» ACTIVITY: Below are records; reproduce exactly the lines from the one that has "Task: estimate the r2SCAN result for rhombohedral" through the one that has "Task: estimate the PBEsol result for orthorhombic", ends included, and nothing more.

((

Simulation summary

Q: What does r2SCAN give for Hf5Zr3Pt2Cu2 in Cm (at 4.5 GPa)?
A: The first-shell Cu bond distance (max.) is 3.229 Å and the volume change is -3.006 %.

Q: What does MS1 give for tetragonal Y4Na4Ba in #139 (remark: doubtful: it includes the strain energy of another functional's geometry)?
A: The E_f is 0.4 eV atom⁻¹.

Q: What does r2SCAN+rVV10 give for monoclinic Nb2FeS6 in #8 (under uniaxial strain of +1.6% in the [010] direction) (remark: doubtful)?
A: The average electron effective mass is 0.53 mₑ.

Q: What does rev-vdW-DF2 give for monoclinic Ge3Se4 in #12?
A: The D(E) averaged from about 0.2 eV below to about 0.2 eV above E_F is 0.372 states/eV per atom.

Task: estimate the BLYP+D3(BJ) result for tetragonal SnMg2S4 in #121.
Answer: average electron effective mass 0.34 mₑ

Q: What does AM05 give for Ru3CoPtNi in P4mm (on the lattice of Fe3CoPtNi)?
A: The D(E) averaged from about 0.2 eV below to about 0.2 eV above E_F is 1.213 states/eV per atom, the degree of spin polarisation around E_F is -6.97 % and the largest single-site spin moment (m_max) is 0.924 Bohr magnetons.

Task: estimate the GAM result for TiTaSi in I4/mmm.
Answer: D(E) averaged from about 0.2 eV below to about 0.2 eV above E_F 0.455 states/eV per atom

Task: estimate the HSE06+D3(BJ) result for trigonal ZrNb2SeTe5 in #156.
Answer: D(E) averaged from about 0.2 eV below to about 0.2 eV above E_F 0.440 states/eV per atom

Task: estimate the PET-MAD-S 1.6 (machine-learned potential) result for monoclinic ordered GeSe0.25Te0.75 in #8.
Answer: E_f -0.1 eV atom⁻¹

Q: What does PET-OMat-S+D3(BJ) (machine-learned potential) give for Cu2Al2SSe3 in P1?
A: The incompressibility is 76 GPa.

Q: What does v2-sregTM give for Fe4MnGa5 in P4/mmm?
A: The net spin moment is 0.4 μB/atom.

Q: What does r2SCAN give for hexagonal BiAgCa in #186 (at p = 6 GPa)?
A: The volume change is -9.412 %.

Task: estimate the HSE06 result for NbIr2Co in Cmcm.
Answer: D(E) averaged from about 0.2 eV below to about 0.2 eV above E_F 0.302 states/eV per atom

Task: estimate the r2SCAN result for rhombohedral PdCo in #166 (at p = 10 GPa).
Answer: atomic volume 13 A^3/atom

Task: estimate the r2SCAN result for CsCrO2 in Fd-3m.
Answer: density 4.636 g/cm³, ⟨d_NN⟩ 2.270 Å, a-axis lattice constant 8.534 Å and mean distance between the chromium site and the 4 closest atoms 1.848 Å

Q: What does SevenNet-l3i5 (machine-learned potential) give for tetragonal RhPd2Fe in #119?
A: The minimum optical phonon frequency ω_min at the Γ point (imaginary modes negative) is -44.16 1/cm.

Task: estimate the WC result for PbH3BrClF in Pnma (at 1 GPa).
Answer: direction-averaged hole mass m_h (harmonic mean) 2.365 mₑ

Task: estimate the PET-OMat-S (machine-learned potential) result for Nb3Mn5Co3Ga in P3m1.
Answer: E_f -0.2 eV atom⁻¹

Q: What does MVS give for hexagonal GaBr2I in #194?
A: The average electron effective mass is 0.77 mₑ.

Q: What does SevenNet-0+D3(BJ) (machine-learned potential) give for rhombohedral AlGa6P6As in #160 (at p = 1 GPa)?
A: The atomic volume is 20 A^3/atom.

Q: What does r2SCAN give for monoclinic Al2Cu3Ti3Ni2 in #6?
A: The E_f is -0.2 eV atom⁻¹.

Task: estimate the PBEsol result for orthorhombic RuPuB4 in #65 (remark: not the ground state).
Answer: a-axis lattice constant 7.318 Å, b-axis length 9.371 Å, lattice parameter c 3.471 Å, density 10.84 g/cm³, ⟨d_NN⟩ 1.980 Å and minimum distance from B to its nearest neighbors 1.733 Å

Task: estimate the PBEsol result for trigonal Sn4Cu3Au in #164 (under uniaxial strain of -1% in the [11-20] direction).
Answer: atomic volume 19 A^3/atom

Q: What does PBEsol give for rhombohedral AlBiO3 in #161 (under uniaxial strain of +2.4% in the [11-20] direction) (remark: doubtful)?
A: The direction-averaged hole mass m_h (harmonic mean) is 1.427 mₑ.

))
((

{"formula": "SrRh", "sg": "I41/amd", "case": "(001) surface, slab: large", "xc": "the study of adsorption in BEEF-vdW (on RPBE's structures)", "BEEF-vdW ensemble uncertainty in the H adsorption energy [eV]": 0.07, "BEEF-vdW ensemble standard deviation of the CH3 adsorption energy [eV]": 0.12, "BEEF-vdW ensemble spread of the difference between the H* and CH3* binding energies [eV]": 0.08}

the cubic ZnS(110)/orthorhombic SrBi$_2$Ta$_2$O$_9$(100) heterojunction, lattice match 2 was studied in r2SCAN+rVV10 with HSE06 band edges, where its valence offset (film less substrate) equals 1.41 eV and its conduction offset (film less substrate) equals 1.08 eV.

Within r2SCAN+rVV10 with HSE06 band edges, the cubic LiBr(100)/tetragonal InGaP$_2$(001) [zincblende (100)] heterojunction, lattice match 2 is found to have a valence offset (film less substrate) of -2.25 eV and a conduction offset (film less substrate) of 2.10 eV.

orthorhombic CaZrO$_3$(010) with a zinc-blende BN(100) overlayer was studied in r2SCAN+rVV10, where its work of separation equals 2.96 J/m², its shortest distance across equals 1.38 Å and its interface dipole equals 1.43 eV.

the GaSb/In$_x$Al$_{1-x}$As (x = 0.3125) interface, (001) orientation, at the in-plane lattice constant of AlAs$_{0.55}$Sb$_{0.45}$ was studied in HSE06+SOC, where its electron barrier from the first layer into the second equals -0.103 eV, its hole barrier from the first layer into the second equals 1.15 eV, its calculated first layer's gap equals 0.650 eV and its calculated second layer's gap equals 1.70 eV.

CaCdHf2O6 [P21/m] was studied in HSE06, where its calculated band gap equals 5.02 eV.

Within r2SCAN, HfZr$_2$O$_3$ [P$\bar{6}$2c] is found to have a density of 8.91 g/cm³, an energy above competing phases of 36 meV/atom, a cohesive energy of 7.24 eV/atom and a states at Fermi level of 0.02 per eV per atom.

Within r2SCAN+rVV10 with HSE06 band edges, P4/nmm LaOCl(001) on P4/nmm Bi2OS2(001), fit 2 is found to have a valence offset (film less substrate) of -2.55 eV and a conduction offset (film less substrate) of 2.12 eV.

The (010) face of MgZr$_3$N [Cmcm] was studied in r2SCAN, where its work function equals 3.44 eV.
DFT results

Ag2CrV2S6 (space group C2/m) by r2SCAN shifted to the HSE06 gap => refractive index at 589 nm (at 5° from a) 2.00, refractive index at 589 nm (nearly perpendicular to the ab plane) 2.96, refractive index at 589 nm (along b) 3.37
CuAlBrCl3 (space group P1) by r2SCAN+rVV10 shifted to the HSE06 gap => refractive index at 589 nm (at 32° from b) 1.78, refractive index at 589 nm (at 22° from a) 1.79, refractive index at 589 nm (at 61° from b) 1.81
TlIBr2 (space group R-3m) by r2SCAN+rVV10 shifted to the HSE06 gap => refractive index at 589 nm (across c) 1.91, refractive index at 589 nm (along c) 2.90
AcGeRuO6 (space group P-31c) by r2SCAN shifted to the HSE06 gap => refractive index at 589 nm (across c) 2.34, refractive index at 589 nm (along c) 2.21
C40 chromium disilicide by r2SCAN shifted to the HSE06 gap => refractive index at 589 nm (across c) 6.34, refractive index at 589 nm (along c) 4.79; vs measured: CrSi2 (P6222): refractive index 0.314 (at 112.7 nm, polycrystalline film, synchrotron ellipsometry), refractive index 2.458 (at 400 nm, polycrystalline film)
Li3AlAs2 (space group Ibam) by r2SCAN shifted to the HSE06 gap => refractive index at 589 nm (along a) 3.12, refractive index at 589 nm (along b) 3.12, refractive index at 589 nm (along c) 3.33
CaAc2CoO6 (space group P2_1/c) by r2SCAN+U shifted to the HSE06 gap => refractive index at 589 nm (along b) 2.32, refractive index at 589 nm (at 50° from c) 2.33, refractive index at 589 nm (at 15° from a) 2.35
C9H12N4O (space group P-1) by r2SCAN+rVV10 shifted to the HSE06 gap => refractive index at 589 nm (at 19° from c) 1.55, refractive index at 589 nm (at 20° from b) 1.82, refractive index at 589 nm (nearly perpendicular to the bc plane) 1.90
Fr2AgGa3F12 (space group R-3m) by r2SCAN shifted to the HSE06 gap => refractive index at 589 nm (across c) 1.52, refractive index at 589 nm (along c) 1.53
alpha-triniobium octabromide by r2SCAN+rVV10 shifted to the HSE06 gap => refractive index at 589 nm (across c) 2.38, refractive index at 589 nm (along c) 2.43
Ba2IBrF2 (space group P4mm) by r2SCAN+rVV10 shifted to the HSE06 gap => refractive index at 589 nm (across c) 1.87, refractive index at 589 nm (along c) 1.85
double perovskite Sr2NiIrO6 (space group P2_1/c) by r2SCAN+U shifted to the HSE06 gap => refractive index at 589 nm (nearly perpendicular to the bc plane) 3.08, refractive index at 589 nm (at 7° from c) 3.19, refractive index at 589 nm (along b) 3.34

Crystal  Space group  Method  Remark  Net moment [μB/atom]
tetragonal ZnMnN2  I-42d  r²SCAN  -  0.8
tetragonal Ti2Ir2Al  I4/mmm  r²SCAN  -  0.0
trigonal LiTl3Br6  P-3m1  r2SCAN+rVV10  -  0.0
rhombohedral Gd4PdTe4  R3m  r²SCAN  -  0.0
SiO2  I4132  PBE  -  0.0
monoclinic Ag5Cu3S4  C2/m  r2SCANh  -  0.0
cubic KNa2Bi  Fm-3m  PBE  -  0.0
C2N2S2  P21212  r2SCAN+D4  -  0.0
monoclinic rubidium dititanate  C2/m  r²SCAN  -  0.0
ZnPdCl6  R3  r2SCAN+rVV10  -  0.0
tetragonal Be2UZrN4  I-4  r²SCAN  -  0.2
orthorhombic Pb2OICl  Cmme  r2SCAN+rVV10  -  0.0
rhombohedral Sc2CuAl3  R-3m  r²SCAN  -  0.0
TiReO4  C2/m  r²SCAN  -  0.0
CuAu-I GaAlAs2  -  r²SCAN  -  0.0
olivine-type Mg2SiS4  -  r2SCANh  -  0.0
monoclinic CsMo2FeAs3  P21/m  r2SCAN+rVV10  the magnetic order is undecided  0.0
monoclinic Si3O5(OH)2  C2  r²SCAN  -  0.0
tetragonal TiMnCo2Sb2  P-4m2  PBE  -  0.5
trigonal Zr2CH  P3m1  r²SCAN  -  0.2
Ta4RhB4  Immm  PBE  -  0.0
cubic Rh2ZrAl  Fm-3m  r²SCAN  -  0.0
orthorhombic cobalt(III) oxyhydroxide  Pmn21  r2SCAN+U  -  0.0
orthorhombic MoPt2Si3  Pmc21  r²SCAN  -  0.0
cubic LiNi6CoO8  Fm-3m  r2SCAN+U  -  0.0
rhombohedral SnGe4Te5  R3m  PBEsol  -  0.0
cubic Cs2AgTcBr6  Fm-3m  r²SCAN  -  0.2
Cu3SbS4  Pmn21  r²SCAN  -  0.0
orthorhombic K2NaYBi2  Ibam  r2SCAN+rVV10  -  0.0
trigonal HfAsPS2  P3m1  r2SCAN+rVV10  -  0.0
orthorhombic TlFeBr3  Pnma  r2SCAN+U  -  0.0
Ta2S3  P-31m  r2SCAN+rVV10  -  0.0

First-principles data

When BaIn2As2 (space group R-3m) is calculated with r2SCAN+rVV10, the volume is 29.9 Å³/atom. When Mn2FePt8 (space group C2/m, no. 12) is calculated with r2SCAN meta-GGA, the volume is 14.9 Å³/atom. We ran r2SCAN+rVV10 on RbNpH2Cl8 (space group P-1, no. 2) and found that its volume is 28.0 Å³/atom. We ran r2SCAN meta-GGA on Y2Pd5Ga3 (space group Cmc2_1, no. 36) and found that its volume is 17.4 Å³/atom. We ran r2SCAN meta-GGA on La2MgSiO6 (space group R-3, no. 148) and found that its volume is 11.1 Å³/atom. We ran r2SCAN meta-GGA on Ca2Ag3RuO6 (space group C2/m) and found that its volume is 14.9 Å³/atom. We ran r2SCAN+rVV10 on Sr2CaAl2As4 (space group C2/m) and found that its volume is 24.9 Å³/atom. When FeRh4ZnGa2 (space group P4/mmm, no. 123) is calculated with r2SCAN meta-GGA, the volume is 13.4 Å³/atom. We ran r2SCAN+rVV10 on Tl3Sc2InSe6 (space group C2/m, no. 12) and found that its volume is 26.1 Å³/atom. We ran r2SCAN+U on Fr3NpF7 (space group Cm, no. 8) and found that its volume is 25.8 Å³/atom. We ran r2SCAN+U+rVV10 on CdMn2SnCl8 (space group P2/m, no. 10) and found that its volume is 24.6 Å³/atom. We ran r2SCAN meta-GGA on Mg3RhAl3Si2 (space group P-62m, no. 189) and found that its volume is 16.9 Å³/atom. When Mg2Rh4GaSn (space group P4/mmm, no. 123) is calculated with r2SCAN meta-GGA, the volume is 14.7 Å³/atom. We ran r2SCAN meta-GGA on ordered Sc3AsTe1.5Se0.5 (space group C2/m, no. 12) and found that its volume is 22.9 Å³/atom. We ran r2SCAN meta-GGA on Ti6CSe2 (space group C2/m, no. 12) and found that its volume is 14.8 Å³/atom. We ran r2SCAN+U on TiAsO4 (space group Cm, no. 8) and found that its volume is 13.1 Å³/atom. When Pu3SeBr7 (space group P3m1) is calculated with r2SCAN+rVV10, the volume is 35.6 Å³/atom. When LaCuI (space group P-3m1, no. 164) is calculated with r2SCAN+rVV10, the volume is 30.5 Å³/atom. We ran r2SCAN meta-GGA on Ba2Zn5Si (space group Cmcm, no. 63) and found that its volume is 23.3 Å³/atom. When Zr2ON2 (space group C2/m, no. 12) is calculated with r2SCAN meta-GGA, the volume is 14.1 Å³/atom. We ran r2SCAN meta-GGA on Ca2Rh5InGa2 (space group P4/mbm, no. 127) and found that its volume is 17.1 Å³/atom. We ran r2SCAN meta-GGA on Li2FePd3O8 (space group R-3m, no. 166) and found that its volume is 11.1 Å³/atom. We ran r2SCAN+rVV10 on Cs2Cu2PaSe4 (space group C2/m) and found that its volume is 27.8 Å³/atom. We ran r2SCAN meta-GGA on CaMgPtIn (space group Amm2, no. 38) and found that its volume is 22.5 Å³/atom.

))

» ANSWER TO THIS EXERCISE:
Task: estimate the r2SCAN result for rhombohedral PdCo in #166 (at p = 10 GPa).
Answer: atomic volume 13 A^3/atom

Task: estimate the r2SCAN result for CsCrO2 in Fd-3m.
Answer: density 4.636 g/cm³, ⟨d_NN⟩ 2.270 Å, a-axis lattice constant 8.534 Å and mean distance between the chromium site and the 4 closest atoms 1.848 Å

Q: What does SevenNet-l3i5 (machine-learned potential) give for tetragonal RhPd2Fe in #119?
A: The minimum optical phonon frequency ω_min at the Γ point (imaginary modes negative) is -44.16 1/cm.

Task: estimate the WC result for PbH3BrClF in Pnma (at 1 GPa).
Answer: direction-averaged hole mass m_h (harmonic mean) 2.365 mₑ

Task: estimate the PET-OMat-S (machine-learned potential) result for Nb3Mn5Co3Ga in P3m1.
Answer: E_f -0.2 eV atom⁻¹

Q: What does MVS give for hexagonal GaBr2I in #194?
A: The average electron effective mass is 0.77 mₑ.

Q: What does SevenNet-0+D3(BJ) (machine-learned potential) give for rhombohedral AlGa6P6As in #160 (at p = 1 GPa)?
A: The atomic volume is 20 A^3/atom.

Q: What does r2SCAN give for monoclinic Al2Cu3Ti3Ni2 in #6?
A: The E_f is -0.2 eV atom⁻¹.

Task: estimate the PBEsol result for orthorhombic RuPuB4 in #65 (remark: not the ground state).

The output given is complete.